### What is expected
Copy the lines below verbatim. Begin with the first and end with the line containing "amorphous GeSbSeS (atomic".

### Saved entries
# Predictions of a model fitted to DFT (not first-principles results)

amorphous Si47Sr37Sc16 oxide by an ML model of a learned potential => density 3.45 g cm⁻³
amorphous GeSe (atomic ratio Ge:Se = 13:87) by an ML model of a learned potential => density 4.01 g cm⁻³
amorphous Si46U30Al24 oxide by an ML model of a learned potential => density 3.06 g cm⁻³
amorphous Si–La–Al–O (20.8 at.% Si, 9.7 at.% La, 5.4 at.% Al and 64.2 at.% O) by an ML model of a learned potential => density 3.51 g cm⁻³
amorphous Sb77Al19Ta4 oxide by an ML model of a learned potential => density 4.35 g cm⁻³
amorphous Si–La–Al–O–N (17.5 at.% Si, 14.8 at.% La, 6.6 at.% Al, 48.8 at.% O and 12.2 at.% N) by an ML model of a learned potential => density 4.35 g cm⁻³
amorphous La–Ta–Si–O (21.3 at.% La, 8.2 at.% Ta, 6 at.% Si and 64.5 at.% O) by an ML model of a learned potential => density 6.09 g cm⁻³
amorphous GeSbSeS (atomic ratio Ge:Sb:Se:S = 14:7:58:21) by an ML model of a learned potential => density 3.82 g cm⁻³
Machine-learning estimates for known or invented materials

We ran ML-r2SCAN on Be1 Se2 Zn1 [Pna2₁, No. 33] and found that its total (electronic + ionic) dielectric constant is 8.6. When Ge5 K4 O12 [P-3m1, No. 164] is calculated with ML-r2SCAN, the total (electronic + ionic) dielectric constant is 8.7.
# A fitted model's guesses for materials that may not exist

Calculations on the GeSe monolayer/NiAl(110) interface with ML-r2SCAN+rVV10 with HSE06 band edges (remark: this method failed a lab check) yield an n-type Schottky barrier of 1.0 eV.

Calculations on triclinic C17H19SiO2 [P-1, No. 2] with ML-HSE06 hybrid DFT yield an estimated bandgap energy of 3.1 eV.

With ML-r2SCAN+rVV10 with HSE06 band edges, we obtain for a Pm-3m SrMg(100)/R-3m AgInO2(01-12) Schottky contact (remark: this method failed a lab check) an n-type Schottky barrier of -0.3 eV.

With ML-r2SCAN+rVV10, we obtain for a-Sn0.29Si0.32Se0.39 (remark: a learned potential made the glass) a gravimetric density of 4.4 g cm⁻³.

With ML-r2SCAN meta-GGA, we obtain for a-GaPOxNy (Ga:P = 93:7, O:N = 83:17) (remark: a learned potential made the glass) a dielectric constant κ (static) of 11.

Calculations on a C49-TiSi2/InP(001) stack with ML-r2SCAN meta-GGA yield an interfacial energy γ of 0.6 J/m^2.

Calculations on the (22-1) surface of GaCrS3 [C2/c] with ML-r2SCAN+U yield an ionisation energy of 6.1 eV.

With ML-r2SCAN+rVV10 with HSE06 band edges, we obtain for Pnma TiSi(001) on Pn-3m SiC2N4(110) (remark: this method failed a lab check) an n-type Schottky barrier of 2.7 eV.

Calculations on the (100) surface of TlTi6O4N4 [P-1] with ML-r2SCAN meta-GGA yield a γ_surf of 0.3 J/m^2.

Calculations on a Pm-3m TiRu(111)/R-3m YOF(0001) Schottky contact with ML-r2SCAN+rVV10 with HSE06 band edges (remark: this method failed a lab check) yield an n-type Schottky barrier of 2.3 eV.

Calculations on the Sb2Te3 monolayer/TaN(100) interface with ML-r2SCAN+rVV10 yield an unrelaxed W_sep of 1.9 J/m^2.

With ML-r2SCAN meta-GGA, we obtain for triclinic Zr2TiO6 [P-1, No. 2] an ε(0) of 21.

With ML-r2SCAN+rVV10, we obtain for rhombohedral AgPt3S3 [R32, No. 155] a free-carrier plasma frequency of 2.5 eV.

Calculations on orthorhombic Pa(PO4)F2 [Pmmn, No. 59] with ML-HSE06 hybrid DFT yield an estimated bandgap energy of 4.9 eV.

Calculations on the CuAu(101)/SnO2(110) (rutile structure) interface with ML-r2SCAN+rVV10 with HSE06 band edges yield an n-type Schottky barrier of -0.1 eV.

Calculations on triclinic Cs5CI4 [P-1, No. 2] with ML-r2SCANh yield an E_f of -1.4 eV atom⁻¹.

1. rhombohedral CrCu2Si4Ag3F32 (space group R-3m, no. 166): ML-r2SCAN+rVV10 predicted band gap with spin-orbit coupling 0.16 eV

Learned estimates of DFT results for real and hypothetical materials (not simulated directly):

| Formula | Functional | Remark | Schottky barrier Φn [eV] |
|---|---|---|---|
| film of cubic Ir(100) on tetragonal CdAs2(100) | ML-r²SCAN+rVV10 with HSE06 band edges | this method failed a lab check | 0.07 |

# Learned estimates of DFT results for real and hypothetical materials (not first-principles results)

With ML-r²SCAN+rVV10, we obtain for cubic Cu3Co12Fe3Ga6P2Se30(111) (space group F-43m) a specific surface energy of 0.9 J m⁻².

Estimates from a network trained on simulations.

compound	symmetry	case	functional	remark	result
LiMgAlS3	Cc	-	ML-r²SCAN+D4	-	bulk modulus 50 GPa
Mn16VCr7S4O28	No. 176	-	ML-GW (G0W0@r²SCAN)	-	estimated band gap 1.8 eV
MgCo3Al2	P4/mmm	-	ML-r2SCAN	-	bulk modulus 129 GPa
V2Te6As8Se3	No. 166	-	ML-r²SCAN+rVV10	-	shear modulus 22 GPa
Li2Mo3S4	No. 148	(10-14) surface plane, from the bulk band edges	ML-HSE06	-	ionization potential 5.2 eV
NaSbO3/SrSnO3 heterojunction grown on LSAT(001)	-	-	an ML model of a dielectric-dependent hybrid with spin–orbit coupling	this method failed a lab check	hole barrier from the first layer into the second -0.2 eV
Zn2Ge2As2PN	No. 1	-	ML-PBEsol	-	bulk modulus 87 GPa
Mn2Cu3SiPd	No. 164	-	ML-r2SCAN	-	resistivity at 300 K 16 μΩ cm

# Properties predicted by machine learning for known or invented materials

ML-r2SCAN run on trigonal Zr6ZnB5AsN8 (0001) surface (P3m1) finished: workfunction = 4.85 eV
ML-r2SCAN run on Mn3Pt (Cmcm), (001) surface finished: workfunction = 4.43 eV
ML-r2SCAN run on rhombohedral NiMnTe6 (0001) surface (R-3) finished: workfunction = 4.80 eV
ML-r2SCAN run on Zr2VGa (F-43m), (110) surface finished: workfunction = 3.95 eV
ML-r2SCAN run on Ta2CS2 (P-3m1), (12-32) surface finished: workfunction = 5.13 eV
ML-r2SCAN run on orthorhombic MoPt3Si4 (118) surface (Pnma) finished: workfunction = 4.88 eV
ML-r2SCAN run on rhombohedral LaZnSn2Pb6 (0001) surface (R3m) finished: workfunction = 3.99 eV
ML-r2SCAN+rVV10 run on Sc2N (R-3m), (10-17) surface finished: workfunction = 3.08 eV
ML-r2SCAN run on tetragonal Al3Co (110) surface (P-4m2) finished: workfunction = 4.25 eV
ML-r2SCAN run on orthorhombic V2Zn3Pt3 (001) surface (Pmmm) finished: workfunction = 4.41 eV
ML-r2SCAN run on cubic Sc6Ru8Ir8Si7 (110) surface (Fm-3m) finished: workfunction = 4.28 eV
ML-r2SCAN run on Ni5Ag3 (Cmmm), (111) surface finished: workfunction = 4.45 eV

### Exercise response
# Predictions of a model fitted to DFT (not first-principles results)

amorphous Si47Sr37Sc16 oxide by an ML model of a learned potential => density 3.45 g cm⁻³
amorphous GeSe (atomic ratio Ge:Se = 13:87) by an ML model of a learned potential => density 4.01 g cm⁻³
amorphous Si46U30Al24 oxide by an ML model of a learned potential => density 3.06 g cm⁻³
amorphous Si–La–Al–O (20.8 at.% Si, 9.7 at.% La, 5.4 at.% Al and 64.2 at.% O) by an ML model of a learned potential => density 3.51 g cm⁻³
amorphous Sb77Al19Ta4 oxide by an ML model of a learned potential => density 4.35 g cm⁻³
amorphous Si–La–Al–O–N (17.5 at.% Si, 14.8 at.% La, 6.6 at.% Al, 48.8 at.% O and 12.2 at.% N) by an ML model of a learned potential => density 4.35 g cm⁻³
amorphous La–Ta–Si–O (21.3 at.% La, 8.2 at.% Ta, 6 at.% Si and 64.5 at.% O) by an ML model of a learned potential => density 6.09 g cm⁻³
amorphous GeSbSeS (atomic ratio Ge:Sb:Se:S = 14:7:58:21) by an ML model of a learned potential => density 3.82 g cm⁻³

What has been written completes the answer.